■ TASK DIRECTIONS
When a line in the entries below contains the word "ordered", copy that line.

■ RECORDS PROVIDED
Crystal; Symmetry; Case; Functional; Remark; Surface energy γ [J/m2]
(213̄0) WC-type VN surface; -; -; r2SCAN; -; 3.62
(112̄) GdCr₂SbO₆ surface; Pc, No. 7; -; r2SCAN; may be polar; 1.36
(111) ordered Cs₂NaYOF₅ surface; Fmmm, No. 69; -; r2SCAN+rVV10; -; 0.42
(101̄7) PdCu₄Cd₄In surface; R3m, No. 160; -; r2SCAN; -; 1.05
InO; Pbca; (010) surface; r2SCAN; -; 0.89
(0001) CuZnS₂ surface; R3m, No. 160; -; r2SCAN; -; 0.53
KCuO; Cmcm; (100) surface; r2SCAN; -; 0.34
(001) Al₃SiP₂ON₇ surface; Pm, No. 6; -; r2SCAN; may be polar; 1.95
(101̄1) CuTaSe₂ surface; P6₃mc, No. 186; -; r2SCAN; -; 0.69
(021) Mg₂TiB₆ surface; Pbam, No. 55; -; r2SCAN; -; 2.22
(21̄1̄6) CaNiCo₂O₆ surface; R3̄, No. 148; spin-restricted; r2SCAN+rVV10; -; 1.47
(001) TiCuGe surface; Pnma, No. 62; -; r2SCAN+rVV10; -; 2.04
(211) LaInSb₂ surface; Pnma, No. 62; -; r2SCAN; -; 0.61
(311) Li₃AuZnAlAs₃ surface; C222₁, No. 20; -; r2SCAN; may be polar; 0.54
LiAuSb; F-43m; (311) surface; r2SCAN; -; 0.73
(101̄) ordered In₀.₈Ga₀.₂N surface; P2₁, No. 4; -; r2SCAN+rVV10; -; 1.78
(0001) ScMgB₄ surface; P6/mmm, No. 191; -; r2SCAN; -; 2.03
(110) MgAl₂GeN₄ surface; Pmn2₁, No. 31; -; r2SCAN; -; 2.06
(310) MgIn surface; I4₁/a, No. 88; -; r2SCAN; -; 0.55
(011̄2) NF₃ surface; R3c, No. 161; -; r2SCAN+rVV10; -; 0.06
Si27As4; I-43m; (110) surface; r2SCAN; may be polar; 1.41
(011̄) ordered Ga₂Te₁.₇₅Se₁.₂₅ surface; P1, No. 1; -; r2SCAN+rVV10; -; 0.45
(101̄) ordered CuBTe₀.₅Se₁.₅ surface; P2₁, No. 4; -; r2SCAN; perhaps lowered by a distortion; 0.36
(001) Ag₅In₁₂Sn surface; I422, No. 97; -; r2SCAN; -; 0.50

■ EXERCISE OUTPUT
(111) ordered Cs₂NaYOF₅ surface; Fmmm, No. 69; -; r2SCAN+rVV10; -; 0.42
(101̄) ordered In₀.₈Ga₀.₂N surface; P2₁, No. 4; -; r2SCAN+rVV10; -; 1.78
(011̄) ordered Ga₂Te₁.₇₅Se₁.₂₅ surface; P1, No. 1; -; r2SCAN+rVV10; -; 0.45
(101̄) ordered CuBTe₀.₅Se₁.₅ surface; P2₁, No. 4; -; r2SCAN; perhaps lowered by a distortion; 0.36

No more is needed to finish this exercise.